YOUR INSTRUCTIONS: In the entries below, find the line with "Ag 3.581 4.73 25.045" and print exactly every line from there up to and including the line with "S 4.273 2.738 31.174", with no other lines.

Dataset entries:
◆ ◆ ◆ ◆ ◆

Relaxed structures: Im-3m Ta(100) on Pmn21 Ag3PS4(110)

6 cells of Ta(100) on 1 of Ag3PS4(110), with [001] along [001]; the film is strained by +3.2% and −1.5% in the plane and −1.0% along its normal. The learned potential PET-MAD placed the film on the substrate, for up to three pairs of terminations. DFT then relaxed up to 6 Å on each side of the interface, with the rest of the substrate held and the rest of the film rigid, and the same atoms of each slab alone.

The interface (Ag30P10S40Ta42), relaxed in r2SCAN+rVV10:
122
Lattice="6.4887 0 0 0 10.2028 0 0 0 48" pbc="T T F"
S 2.796 2.796 6.626
S 5.881 5.704 7.13
Ag 0.504 3.482 7.223
Ag 3.563 4.923 7.633
S 2.809 9.901 7.653
S 5.54 1.504 7.941
P 3.485 1.573 8.115
Ag 0.564 9.786 8.636
P 0.024 6.141 9.023
S 2.07 6.284 9.081
S 5.683 7.964 9.522
Ag 3.175 8.554 9.682
S 2.875 2.144 10.031
Ag 0.364 2.407 10.008
S 5.83 4.733 10.374
Ag 3.256 4.637 10.657
Ag 6.468 8.892 11.719
Ag 3.581 0.639 12.08
S 6.021 1.161 12.125
S 2.545 8.57 12.074
Ag 0.337 5.295 12.571
S 2.776 5.39 13.087
S 5.451 7.331 13.44
P 3.411 7.319 13.453
P 0.167 1.714 14.009
S 2.207 1.702 14.022
S 6.021 3.643 14.375
Ag 3.581 3.738 14.891
S 2.776 7.871 15.337
S 5.789 0.463 15.388
Ag 0.337 8.394 15.382
Ag 3.223 0.141 15.743
Ag 6.468 4.287 16.796
S 2.545 3.965 17.151
Ag 3.581 6.236 17.157
S 6.021 6.759 17.202
Ag 0.337 0.69 17.648
S 2.776 0.785 18.164
P 3.411 2.714 18.53
S 5.451 2.725 18.517
P 0.167 7.311 19.086
S 2.207 7.3 19.099
S 6.021 9.24 19.453
Ag 3.581 9.335 19.968
S 2.776 3.266 20.415
Ag 0.337 3.789 20.459
S 5.789 6.06 20.465
Ag 3.223 5.738 20.82
Ag 6.468 9.884 21.873
Ag 3.581 1.631 22.235
S 2.545 9.562 22.229
S 6.021 2.154 22.279
Ag 0.337 6.287 22.725
S 2.776 6.382 23.241
P 3.411 8.311 23.608
S 5.451 8.323 23.595
P 0.167 2.706 24.163
S 2.207 2.694 24.176
S 6.021 4.635 24.53
Ag 3.581 4.73 25.045
S 5.789 1.455 25.542
S 2.776 8.864 25.492
Ag 0.337 9.386 25.536
Ag 3.114 1.166 26.031
Ag 6.379 5.269 26.897
Ag 3.605 6.941 27.006
S 5.968 7.737 27.221
S 2.387 4.801 27.253
Ag 0.427 0.835 27.935
S 2.835 1.758 28.513
P 3.161 3.887 28.938
S 5.366 4.237 28.91
P 6.259 8.86 28.969
S 2.84 8.162 29.157
Ag 0.893 2.731 30.122
Ag 4.307 6.31 30.084
Ag 4.298 9.97 30.052
S 0.995 6.19 30.811
S 1.065 9.831 30.999
S 4.273 2.738 31.174
Ta 2.631 7.991 31.547
Ta 5.987 8.058 31.561
Ta 2.611 4.535 31.717
Ta 5.85 4.565 31.69
Ta 5.873 1.097 31.979
Ta 2.616 1.162 31.974
Ta 4.252 6.254 33.251
Ta 1.002 2.899 33.415
Ta 0.999 6.267 33.403
Ta 4.254 9.625 33.384
Ta 1.02 9.615 33.544
Ta 4.252 2.895 33.624
Ta 2.616 4.603 35.042
Ta 5.877 4.603 35.045
Ta 2.652 7.928 35.017
Ta 5.86 7.929 35.026
Ta 2.623 1.149 35.096
Ta 5.88 1.147 35.095
Ta 1.008 2.862 36.695
Ta 4.252 2.862 36.695
Ta 1.008 6.263 36.695
Ta 4.252 6.263 36.695
Ta 1.008 9.663 36.695
Ta 4.252 9.663 36.695
Ta 2.629 1.16 38.349
Ta 5.874 1.16 38.349
Ta 2.629 4.561 38.349
Ta 5.874 4.561 38.349
Ta 2.629 7.962 38.349
Ta 5.874 7.962 38.349
Ta 1.004 2.859 40.009
Ta 4.249 2.859 40.009
Ta 1.004 6.26 40.009
Ta 4.249 6.26 40.009
Ta 1.004 9.661 40.009
Ta 4.249 9.661 40.009
Ta 2.625 1.16 41.429
Ta 5.869 1.16 41.429
Ta 2.625 4.561 41.429
Ta 5.869 4.561 41.429
Ta 2.625 7.962 41.429
Ta 5.869 7.962 41.429

The strained slab of Im-3m Ta(100) alone (Ta42), relaxed in r2SCAN+rVV10:
42
Lattice="6.4887 0 0 0 10.2028 0 0 0 23.04" pbc="T T F"
Ta 2.643 1.154 6.803
Ta 5.889 1.154 6.803
Ta 2.642 4.555 6.804
Ta 5.889 4.555 6.804
Ta 2.643 7.958 6.803
Ta 5.888 7.958 6.803
Ta 1.022 2.855 8.219
Ta 4.266 2.855 8.218
Ta 1.022 6.256 8.218
Ta 4.266 6.256 8.217
Ta 1.022 9.657 8.219
Ta 4.266 9.657 8.219
Ta 2.646 4.556 9.85
Ta 5.889 4.556 9.85
Ta 2.646 7.956 9.85
Ta 5.889 7.956 9.85
Ta 2.646 1.155 9.851
Ta 5.889 1.155 9.851
Ta 1.024 2.855 11.519
Ta 4.268 2.855 11.519
Ta 1.024 6.256 11.519
Ta 4.268 6.256 11.519
Ta 1.024 9.657 11.519
Ta 4.268 9.657 11.519
Ta 2.646 1.153 13.172
Ta 5.89 1.153 13.172
Ta 2.646 4.554 13.172
Ta 5.89 4.554 13.172
Ta 2.646 7.955 13.172
Ta 5.89 7.955 13.172
Ta 1.021 2.853 14.833
Ta 4.265 2.853 14.833
Ta 1.021 6.254 14.833
Ta 4.265 6.254 14.833
Ta 1.021 9.654 14.833
Ta 4.265 9.654 14.833
Ta 2.641 1.153 16.253
Ta 5.885 1.153 16.253
Ta 2.641 4.554 16.253
Ta 5.885 4.554 16.253
Ta 2.641 7.955 16.253
Ta 5.885 7.955 16.253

◆ ◆ ◆ ◆ ◆

ANSWER FOR THE TASK:
Ag 3.581 4.73 25.045
S 5.789 1.455 25.542
S 2.776 8.864 25.492
Ag 0.337 9.386 25.536
Ag 3.114 1.166 26.031
Ag 6.379 5.269 26.897
Ag 3.605 6.941 27.006
S 5.968 7.737 27.221
S 2.387 4.801 27.253
Ag 0.427 0.835 27.935
S 2.835 1.758 28.513
P 3.161 3.887 28.938
S 5.366 4.237 28.91
P 6.259 8.86 28.969
S 2.84 8.162 29.157
Ag 0.893 2.731 30.122
Ag 4.307 6.31 30.084
Ag 4.298 9.97 30.052
S 0.995 6.19 30.811
S 1.065 9.831 30.999
S 4.273 2.738 31.174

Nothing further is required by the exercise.